§ **TASK ITEM**:
Please list all lines of the material below in which the string "total" occurs.
-=-=-=-=-
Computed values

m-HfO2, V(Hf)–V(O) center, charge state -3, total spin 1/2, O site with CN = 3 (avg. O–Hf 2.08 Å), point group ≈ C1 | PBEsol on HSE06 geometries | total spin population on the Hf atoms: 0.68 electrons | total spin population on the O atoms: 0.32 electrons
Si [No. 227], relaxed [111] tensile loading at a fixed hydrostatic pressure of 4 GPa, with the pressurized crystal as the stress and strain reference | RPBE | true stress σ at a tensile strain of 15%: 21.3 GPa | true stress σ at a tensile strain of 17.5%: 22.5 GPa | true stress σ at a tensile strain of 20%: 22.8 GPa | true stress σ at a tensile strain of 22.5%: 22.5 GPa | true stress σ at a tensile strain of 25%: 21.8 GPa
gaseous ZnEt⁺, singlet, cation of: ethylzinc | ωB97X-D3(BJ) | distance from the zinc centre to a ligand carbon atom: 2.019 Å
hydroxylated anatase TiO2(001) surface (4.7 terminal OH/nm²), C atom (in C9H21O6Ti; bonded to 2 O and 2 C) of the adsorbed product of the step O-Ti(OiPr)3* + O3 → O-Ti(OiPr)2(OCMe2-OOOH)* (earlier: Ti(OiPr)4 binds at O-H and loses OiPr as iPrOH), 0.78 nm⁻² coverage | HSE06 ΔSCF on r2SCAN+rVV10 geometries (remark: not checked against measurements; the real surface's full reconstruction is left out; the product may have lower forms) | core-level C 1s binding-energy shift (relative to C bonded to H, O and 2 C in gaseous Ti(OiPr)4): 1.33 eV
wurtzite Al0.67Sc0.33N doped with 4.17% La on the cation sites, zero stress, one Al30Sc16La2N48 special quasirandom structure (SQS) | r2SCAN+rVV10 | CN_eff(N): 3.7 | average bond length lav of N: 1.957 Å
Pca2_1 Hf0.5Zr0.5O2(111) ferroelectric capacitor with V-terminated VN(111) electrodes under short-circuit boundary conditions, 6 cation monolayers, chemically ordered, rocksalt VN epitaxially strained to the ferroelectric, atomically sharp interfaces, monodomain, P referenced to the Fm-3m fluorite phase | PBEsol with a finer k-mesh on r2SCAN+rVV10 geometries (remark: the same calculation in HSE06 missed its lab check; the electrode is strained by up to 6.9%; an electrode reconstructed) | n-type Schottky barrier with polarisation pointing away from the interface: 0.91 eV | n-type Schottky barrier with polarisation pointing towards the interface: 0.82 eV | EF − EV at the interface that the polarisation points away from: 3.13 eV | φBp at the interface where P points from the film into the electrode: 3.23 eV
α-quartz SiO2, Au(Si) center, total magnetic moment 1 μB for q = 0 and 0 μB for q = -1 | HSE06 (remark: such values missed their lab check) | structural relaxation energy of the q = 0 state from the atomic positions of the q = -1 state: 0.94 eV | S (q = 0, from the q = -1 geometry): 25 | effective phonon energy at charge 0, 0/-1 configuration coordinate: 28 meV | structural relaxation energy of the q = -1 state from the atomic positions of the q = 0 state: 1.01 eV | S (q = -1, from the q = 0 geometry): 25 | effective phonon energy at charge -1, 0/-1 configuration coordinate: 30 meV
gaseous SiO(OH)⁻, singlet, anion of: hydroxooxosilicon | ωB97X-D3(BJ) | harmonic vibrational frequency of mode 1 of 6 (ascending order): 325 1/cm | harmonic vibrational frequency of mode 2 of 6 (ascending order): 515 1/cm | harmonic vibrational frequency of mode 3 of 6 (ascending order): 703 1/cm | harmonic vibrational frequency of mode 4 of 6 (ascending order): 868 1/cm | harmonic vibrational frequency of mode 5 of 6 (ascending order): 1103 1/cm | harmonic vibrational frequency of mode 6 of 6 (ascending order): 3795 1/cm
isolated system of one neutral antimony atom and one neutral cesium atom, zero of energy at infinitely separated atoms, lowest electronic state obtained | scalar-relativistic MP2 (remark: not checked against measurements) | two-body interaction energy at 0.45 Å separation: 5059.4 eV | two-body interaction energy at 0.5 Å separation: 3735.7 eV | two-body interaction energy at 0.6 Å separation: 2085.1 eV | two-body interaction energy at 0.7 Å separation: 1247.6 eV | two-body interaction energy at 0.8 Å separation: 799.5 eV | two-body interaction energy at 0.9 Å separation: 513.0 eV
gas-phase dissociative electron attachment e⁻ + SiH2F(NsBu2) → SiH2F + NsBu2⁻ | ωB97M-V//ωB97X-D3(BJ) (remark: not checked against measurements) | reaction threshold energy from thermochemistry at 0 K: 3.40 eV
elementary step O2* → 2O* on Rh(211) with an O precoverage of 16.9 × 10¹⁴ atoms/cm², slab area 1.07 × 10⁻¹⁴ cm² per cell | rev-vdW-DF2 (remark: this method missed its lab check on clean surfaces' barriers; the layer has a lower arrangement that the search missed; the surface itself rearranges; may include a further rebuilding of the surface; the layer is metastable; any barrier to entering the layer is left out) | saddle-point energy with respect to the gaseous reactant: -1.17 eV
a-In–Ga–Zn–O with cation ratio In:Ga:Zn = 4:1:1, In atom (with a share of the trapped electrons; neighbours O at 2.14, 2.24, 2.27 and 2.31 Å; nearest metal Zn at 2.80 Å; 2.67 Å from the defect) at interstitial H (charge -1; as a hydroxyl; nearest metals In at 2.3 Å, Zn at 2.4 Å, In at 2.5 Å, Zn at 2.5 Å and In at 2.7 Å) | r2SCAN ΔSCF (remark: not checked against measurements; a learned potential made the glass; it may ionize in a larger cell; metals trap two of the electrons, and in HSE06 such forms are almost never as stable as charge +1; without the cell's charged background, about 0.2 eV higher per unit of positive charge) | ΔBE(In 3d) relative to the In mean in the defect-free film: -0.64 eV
-=-=-=-=-
§ **ANSWER AREA**:
m-HfO2, V(Hf)–V(O) center, charge state -3, total spin 1/2, O site with CN = 3 (avg. O–Hf 2.08 Å), point group ≈ C1 | PBEsol on HSE06 geometries | total spin population on the Hf atoms: 0.68 electrons | total spin population on the O atoms: 0.32 electrons
α-quartz SiO2, Au(Si) center, total magnetic moment 1 μB for q = 0 and 0 μB for q = -1 | HSE06 (remark: such values missed their lab check) | structural relaxation energy of the q = 0 state from the atomic positions of the q = -1 state: 0.94 eV | S (q = 0, from the q = -1 geometry): 25 | effective phonon energy at charge 0, 0/-1 configuration coordinate: 28 meV | structural relaxation energy of the q = -1 state from the atomic positions of the q = 0 state: 1.01 eV | S (q = -1, from the q = 0 geometry): 25 | effective phonon energy at charge -1, 0/-1 configuration coordinate: 30 meV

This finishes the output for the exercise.